▶ Work request: Scan the records and identify every line in which the string "PBEsol" occurs, then return those lines.
[[ Exercise input, beginning ]]
[DFT-PBEsol] CaMg₂Ag₄ [I4/mmm, No. 139]: incompressibility = 65 GPa
[DFT-HSE06] Ba₂AgCuSb₂ [P6̄m2, No. 187]: incompressibility = 43 GPa
[rVV10] TiReSSe3 [P3m1]: incompressibility = 41 GPa
[DFT-PBEsol] TaNbCuNi [P4mm, No. 99]: incompressibility = 207 GPa
[DFT-PBEsol] W₂Ru₃Ag₃ [Amm2, No. 38]: incompressibility = 208 GPa
[DFT-PBEsol] Ag₂CdThTe₄ [P2/m, No. 10]: incompressibility = 53 GPa
[WC] SrPbSe₂ [P4/mmm, No. 123]: incompressibility = 50 GPa
[SevenNet-l3i5 (machine-learned potential)] Cs₂ZnF₅ [P4/mmm, No. 123]: incompressibility = 18 GPa
[MACE-MPA-0 (machine-learned potential)] Ti₄AuAsC₂ [P6̄m2, No. 187]: incompressibility = 143 GPa
[rVV10] MgSc₂Te₄ [R3̄m, No. 166]: incompressibility = 34 GPa
[DFT-PBEsol] RhCu₂Al₄ [Cmmm, No. 65]: incompressibility = 139 GPa
[MACE-MPA-0 (machine-learned potential)] AuRhTe₂ [R3̄m, No. 166]: incompressibility = 71 GPa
[[ Exercise input, end ]]
▶ Task result:
[DFT-PBEsol] CaMg₂Ag₄ [I4/mmm, No. 139]: incompressibility = 65 GPa
[DFT-PBEsol] TaNbCuNi [P4mm, No. 99]: incompressibility = 207 GPa
[DFT-PBEsol] W₂Ru₃Ag₃ [Amm2, No. 38]: incompressibility = 208 GPa
[DFT-PBEsol] Ag₂CdThTe₄ [P2/m, No. 10]: incompressibility = 53 GPa
[DFT-PBEsol] RhCu₂Al₄ [Cmmm, No. 65]: incompressibility = 139 GPa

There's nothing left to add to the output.